**Exercise brief:** Look through the entries below and extract exactly the lines from the one containing "6. InCoMn2 (space" through the one containing "8. Cu5Ge (space", ends included.

----- Data for analysis

1. Ir7Pt (space group Fmm2), -1.5% uniaxial strain along [001]: PET-OMAD-S (machine-learned potential) energy relative to the unstrained cell 5.383 meV/atom, uniaxial stress, positive in tension -8.404 GPa
2. akimotoite (MgSiO3) (space group R-3), -3% biaxial strain in the (11-20) plane: rigid-ion Morse (force field) energy relative to the unstrained cell 18.41 meV/atom, mean in-plane stress, positive in tension -11.38 GPa
3. coesite (silicon dioxide) (space group C2/c), -2% biaxial strain in the (100) plane: Vashishta (force field) energy relative to the unstrained cell 2.812 meV/atom, mean in-plane stress, positive in tension -1.950 GPa
4. SnHgCu2S4 (space group I-42m), -3% biaxial strain in the (001) plane: r2SCAN meta-GGA energy relative to the unstrained cell 9.355 meV/atom, mean in-plane stress, positive in tension -2.305 GPa
5. GeSi13 (space group Cm), -0.8% uniaxial strain along [010]: PET-OMAD-S (machine-learned potential) energy relative to the unstrained cell 0.590 meV/atom, uniaxial stress, positive in tension -1.123 GPa
6. InCoMn2 (space group F-43m), +2.4% biaxial strain in the (001) plane: PET-OMat-S (machine-learned potential) energy relative to the unstrained cell 2.731 meV/atom, mean in-plane stress, positive in tension 1.925 GPa
7. BeHg4Te5 (space group I-4), +2.4% biaxial strain in the (001) plane: optPBE-vdW energy relative to the unstrained cell 4.209 meV/atom, mean in-plane stress, positive in tension 0.827 GPa
8. Cu5Ge (space group C2/m), -3.6% biaxial strain in the (100) plane, other dimensions held: r2SCAN meta-GGA (remark: doubtful) energy relative to the unstrained cell 39.05 meV/atom
9. Fe2RhOsLa4Si8 (space group Cm), +1.5% biaxial strain in the (001) plane, other dimensions held: PET-OMat-S (machine-learned potential) energy relative to the unstrained cell 6.889 meV/atom, mean in-plane stress, positive in tension 3.801 GPa
10. NaHCl2 (space group Pnnm), +4.5% uniaxial strain along [010], other dimensions held: SevenNet-l3i5 (machine-learned potential) energy relative to the unstrained cell 2.838 meV/atom, uniaxial stress, positive in tension 0.876 GPa
11. Mo3Ti (space group R-3m), +1.5% biaxial strain in the (11-20) plane: SevenNet-0 (machine-learned potential) energy relative to the unstrained cell 3.389 meV/atom, mean in-plane stress, positive in tension 2.321 GPa
12. Ir10VTa (space group Imm2), +3.6% biaxial strain in the (001) plane, other dimensions held: PET-OMat-S (machine-learned potential) energy relative to the unstrained cell 77.39 meV/atom, mean in-plane stress, positive in tension 21.89 GPa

Computed values

Calculations on rock-salt HfC [Fm-3m] (-1% uniaxial strain along [001]) with GGA-PBE yield a cell volume per atom of 13 Å^3/atom.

According to DFT-PBE, β-cristobalite silicon(IV) oxide (#122) has a lattice constant a of 5.042 Å, a lattice constant c of 7.383 Å, a density of 2.127 g/cm³, a mean distance to the nearest neighbour of 1.626 Å, a shortest distance from Si to its first shell of neighbours of 1.626 Å and a longest distance from Si to its first shell of neighbours of 1.626 Å. Measurements on it find a = 5.07, c = 7.17 Å (β-cristobalite). Measurements on SiO2 (amorphous, quartz glass) find a density of 2210 kg/m³ (293 K).
According to AM05, Rb2NiTe2 (#71) (under uniaxial strain of +2% in the [010] direction) has a volume of 33.9 Å³/atom.
At the DFT (r2SCAN) level, LaPbAlSnO6 (#216) shows a volume of 12.1 Å³/atom.
At the DFT-PBE level, an ultrathin sheet of VOBrI shows an ionization potential of 5.69 eV.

| Crystal | System | Theory | Remark | Quadrupole coupling C_Q of ¹⁷O [MHz] | Field-gradient asymmetry η |
|---|---|---|---|---|---|
| InGaZnO4 with an amorphous structure | O atom (bonded to 1 Ga and 2 Zn; 2.86 Å from the defect) at an O vacancy holding two H (charge +2; as one H on metal and a hydroxyl; the missing O was bonded to 3 In and 1 Zn; nearest metals Zn at 1.7 Å, In at 2.2 Å, In at 2.3 Å, In at 2.5 Å and Zn at 3.0 Å) | r²SCAN | such values missed their lab check; a learned potential made the glass | 3.44 | 0.18 |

----------

**Finished task:**
6. InCoMn2 (space group F-43m), +2.4% biaxial strain in the (001) plane: PET-OMat-S (machine-learned potential) energy relative to the unstrained cell 2.731 meV/atom, mean in-plane stress, positive in tension 1.925 GPa
7. BeHg4Te5 (space group I-4), +2.4% biaxial strain in the (001) plane: optPBE-vdW energy relative to the unstrained cell 4.209 meV/atom, mean in-plane stress, positive in tension 0.827 GPa
8. Cu5Ge (space group C2/m), -3.6% biaxial strain in the (100) plane, other dimensions held: r2SCAN meta-GGA (remark: doubtful) energy relative to the unstrained cell 39.05 meV/atom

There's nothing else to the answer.